What to produce - Please write each entry out again exactly as shown.

Dataset records -
Calculated properties

According to r2SCAN+rVV10, Si<sub>2</sub>H<sub>6</sub>-adsorbed hydroxylated bixbyite Y<sub>2</sub>O<sub>3</sub> (111) surface, 3.1 bridging OH groups/nm² (coverage 0.52 per nm², intact) (remark: some Bader basins are ill defined) has a net Bader charge of the adsorbate of -0.01 e.
According to r2SCAN + Boltzmann transport with a constant mean free path, WC-type NbN (P-6m2) (r2SCAN structure) (remark: this method missed its lab check) has a Hall carrier concentration n<sub>H</sub> at 295 K (from the magnitude of the mean R<sub>H</sub>) of 0.133 ×10²² cm⁻³ and a Hall mobility per nanometre of carrier mean free path (T = 295 K) of 5.31 cm²/Vs.
At the r2SCAN+rVV10 level, atomic N adsorbed on bare rutile TiO<sub>2</sub>(110) (coverage 0.87 per nm²) (remark: at best metastable, as a reacted form is lower in r2SCAN+rVV10) shows a net Bader charge of the adsorbate of -0.32 e, a change in vacuum level on adsorption of 0.02 eV and an adsorbate magnetic moment, Hirshfeld spin analysis, magnitude of 0.61 μB.
According to HSE06, a gold substitutional on indium in ZB indium(III) phosphide (net spin 3 μB at charge +1 and 2 μB at charge 0) (remark: the spin is unsure; such barriers missed their lab check, and real ones can be far lower) has an activation barrier for capture of an electron at charge +1, Marcus model of 2.25 eV, a classical hole trapping barrier from configuration-coordinate potential energy curves, defect charge 0 before capture of 0.02 eV and a non-radiative hole-capture barrier by Marcus theory, starting from charge state 0 of 0.02 eV.
At the r2SCAN with semicore states level, an O atom (bonded to 1 In, 1 Ga and 1 Zn at 1.86 to 2.19 Å) in amorphous In-Ga-Zn-O (In:Ga:Zn = 2:2:1) (defect-free, quenched sample 8) (remark: such values missed their lab check; a learned potential made the glass) shows a ¹⁷O NMR quadrupolar coupling parameter C_Q of 5.94 MHz.
At the ωB97M-V//r2SCAN+rVV10 level, the reaction Hf(NMe2)4 → HfC8H24N4(H)* (in which the surface's O-H bond parts, with what it took from the surface in brackets; Hf(NMe2)4 = tetrakis(dimethylamido)hafnium) at a full inhibitor layer of methanesulfonic acid (bound by MeSO3H + OH* → CH3SO3* + H2O; 4.2 per nm²) on amorphous HfO2 with 6.7 OH per nm² (1.19 nm² cell) (remark: not checked against measurements; a product has no bond to the surface, and might desorb; one patch of a glass that a learned potential made; other bonds change too) shows a ΔE, separated reactants → adsorbed products of -0.65 eV.
At the optB88-vdW//r2SCAN+rVV10 level, the reaction C2H5O* + H2O → EtOH + OH* at a full inhibitor layer of ethanol (bound by EtOH → C2H5O* + ½ H2; 5.9 per nm²) on bare (110) face of molybdenum (1.54 nm² cell) (remark: r2SCAN+rVV10 missed its lab check on layers' densities and losses; a barrierless path may exist; includes a rearrangement of the surface; the reference surface relaxed to a lower form) shows an energy barrier with respect to the adsorbed state of 0.02 eV.
At the CCSD(T)//ωB97X-D3(BJ) level, gaseous ZrH2Cl (name: chlorodihydridozirconium) (remark: not checked against measurements; a ground state's spin is unsure) shows a vertical detachment energy of the anion of 1.19 eV.
According to r2SCAN with semicore states, an In atom (bonded to 5 O at 2.05 to 2.20 Å) in amorphous In-Ga-Zn-O (In:Ga:Zn = 2:1:1) (defect-free, quenched sample 1) (remark: such values missed their lab check, which had only other elements; a learned potential made the glass) has a ¹¹⁵In nuclear quadrupole coupling constant (C_Q) of 251 MHz.
According to PBEsol on r2SCAN+rVV10 geometries, Mg in place of Al at the 180° domain wall on (21-30) in wurtzite AlN (an IDB* with a kink every 2½ cells, whose step moves those kinks, at +2% biaxial strain across the polar axis, charge -1, one defect per 82 Å² of wall) (remark: not checked against measurements; uncorrected for its images' field, which can attract the wall) has an E<sub>bind</sub> (defect–wall, positive when attractive) of 0.102 eV and an abs(ΔE) between the two domains of 0.000 eV.
According to r2SCAN ΔSCF, an O atom (neighbours Ga at 1.83 Å (which has 4 O), In at 2.14 Å (4 O), In at 2.17 Å (6 O); 2.18 Å from the defect) at an O vacancy (charge +2; the missing O was bonded to 1 In and 2 Ga; nearest metals Ga at 2.3 Å, Ga at 2.3 Å, Ga at 2.6 Å, Ga at 2.8 Å and In at 3.1 Å) in amorphous In-Ga oxide (In:Ga = 1:1) (remark: not checked against measurements; a learned potential made the glass; without the cell's charged background, about 0.2 eV higher per unit of positive charge) has a core-electron binding energy shift ΔCEBE of O 1s from the O mean in the defect-free film of 0.48 eV.
According to LC-ωPBE-D3(BJ)/SMD//B3LYP-D4, the aqueous cleavage of the Si-O bond of Si(OH)F2-OSiH3 (a cluster model of SiO2) by water (helped by acetic acid) (3 further explicit waters, etchant at 1 mol/L, associative path) (remark: this method missed its lab check) has an activation free energy at 25 °C (largest rise from the reactants or any earlier minimum) of 38.3 kJ mol⁻¹ and a base-10 logarithm of the per-bond Eyring rate in s⁻¹ at 25 °C and an etchant concentration of 1 mol L⁻¹ of 6.1.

Expected output -
Calculated properties

According to r2SCAN+rVV10, Si<sub>2</sub>H<sub>6</sub>-adsorbed hydroxylated bixbyite Y<sub>2</sub>O<sub>3</sub> (111) surface, 3.1 bridging OH groups/nm² (coverage 0.52 per nm², intact) (remark: some Bader basins are ill defined) has a net Bader charge of the adsorbate of -0.01 e.
According to r2SCAN + Boltzmann transport with a constant mean free path, WC-type NbN (P-6m2) (r2SCAN structure) (remark: this method missed its lab check) has a Hall carrier concentration n<sub>H</sub> at 295 K (from the magnitude of the mean R<sub>H</sub>) of 0.133 ×10²² cm⁻³ and a Hall mobility per nanometre of carrier mean free path (T = 295 K) of 5.31 cm²/Vs.
At the r2SCAN+rVV10 level, atomic N adsorbed on bare rutile TiO<sub>2</sub>(110) (coverage 0.87 per nm²) (remark: at best metastable, as a reacted form is lower in r2SCAN+rVV10) shows a net Bader charge of the adsorbate of -0.32 e, a change in vacuum level on adsorption of 0.02 eV and an adsorbate magnetic moment, Hirshfeld spin analysis, magnitude of 0.61 μB.
According to HSE06, a gold substitutional on indium in ZB indium(III) phosphide (net spin 3 μB at charge +1 and 2 μB at charge 0) (remark: the spin is unsure; such barriers missed their lab check, and real ones can be far lower) has an activation barrier for capture of an electron at charge +1, Marcus model of 2.25 eV, a classical hole trapping barrier from configuration-coordinate potential energy curves, defect charge 0 before capture of 0.02 eV and a non-radiative hole-capture barrier by Marcus theory, starting from charge state 0 of 0.02 eV.
At the r2SCAN with semicore states level, an O atom (bonded to 1 In, 1 Ga and 1 Zn at 1.86 to 2.19 Å) in amorphous In-Ga-Zn-O (In:Ga:Zn = 2:2:1) (defect-free, quenched sample 8) (remark: such values missed their lab check; a learned potential made the glass) shows a ¹⁷O NMR quadrupolar coupling parameter C_Q of 5.94 MHz.
At the ωB97M-V//r2SCAN+rVV10 level, the reaction Hf(NMe2)4 → HfC8H24N4(H)* (in which the surface's O-H bond parts, with what it took from the surface in brackets; Hf(NMe2)4 = tetrakis(dimethylamido)hafnium) at a full inhibitor layer of methanesulfonic acid (bound by MeSO3H + OH* → CH3SO3* + H2O; 4.2 per nm²) on amorphous HfO2 with 6.7 OH per nm² (1.19 nm² cell) (remark: not checked against measurements; a product has no bond to the surface, and might desorb; one patch of a glass that a learned potential made; other bonds change too) shows a ΔE, separated reactants → adsorbed products of -0.65 eV.
At the optB88-vdW//r2SCAN+rVV10 level, the reaction C2H5O* + H2O → EtOH + OH* at a full inhibitor layer of ethanol (bound by EtOH → C2H5O* + ½ H2; 5.9 per nm²) on bare (110) face of molybdenum (1.54 nm² cell) (remark: r2SCAN+rVV10 missed its lab check on layers' densities and losses; a barrierless path may exist; includes a rearrangement of the surface; the reference surface relaxed to a lower form) shows an energy barrier with respect to the adsorbed state of 0.02 eV.
At the CCSD(T)//ωB97X-D3(BJ) level, gaseous ZrH2Cl (name: chlorodihydridozirconium) (remark: not checked against measurements; a ground state's spin is unsure) shows a vertical detachment energy of the anion of 1.19 eV.
According to r2SCAN with semicore states, an In atom (bonded to 5 O at 2.05 to 2.20 Å) in amorphous In-Ga-Zn-O (In:Ga:Zn = 2:1:1) (defect-free, quenched sample 1) (remark: such values missed their lab check, which had only other elements; a learned potential made the glass) has a ¹¹⁵In nuclear quadrupole coupling constant (C_Q) of 251 MHz.
According to PBEsol on r2SCAN+rVV10 geometries, Mg in place of Al at the 180° domain wall on (21-30) in wurtzite AlN (an IDB* with a kink every 2½ cells, whose step moves those kinks, at +2% biaxial strain across the polar axis, charge -1, one defect per 82 Å² of wall) (remark: not checked against measurements; uncorrected for its images' field, which can attract the wall) has an E<sub>bind</sub> (defect–wall, positive when attractive) of 0.102 eV and an abs(ΔE) between the two domains of 0.000 eV.
According to r2SCAN ΔSCF, an O atom (neighbours Ga at 1.83 Å (which has 4 O), In at 2.14 Å (4 O), In at 2.17 Å (6 O); 2.18 Å from the defect) at an O vacancy (charge +2; the missing O was bonded to 1 In and 2 Ga; nearest metals Ga at 2.3 Å, Ga at 2.3 Å, Ga at 2.6 Å, Ga at 2.8 Å and In at 3.1 Å) in amorphous In-Ga oxide (In:Ga = 1:1) (remark: not checked against measurements; a learned potential made the glass; without the cell's charged background, about 0.2 eV higher per unit of positive charge) has a core-electron binding energy shift ΔCEBE of O 1s from the O mean in the defect-free film of 0.48 eV.
According to LC-ωPBE-D3(BJ)/SMD//B3LYP-D4, the aqueous cleavage of the Si-O bond of Si(OH)F2-OSiH3 (a cluster model of SiO2) by water (helped by acetic acid) (3 further explicit waters, etchant at 1 mol/L, associative path) (remark: this method missed its lab check) has an activation free energy at 25 °C (largest rise from the reactants or any earlier minimum) of 38.3 kJ mol⁻¹ and a base-10 logarithm of the per-bond Eyring rate in s⁻¹ at 25 °C and an etchant concentration of 1 mol L⁻¹ of 6.1.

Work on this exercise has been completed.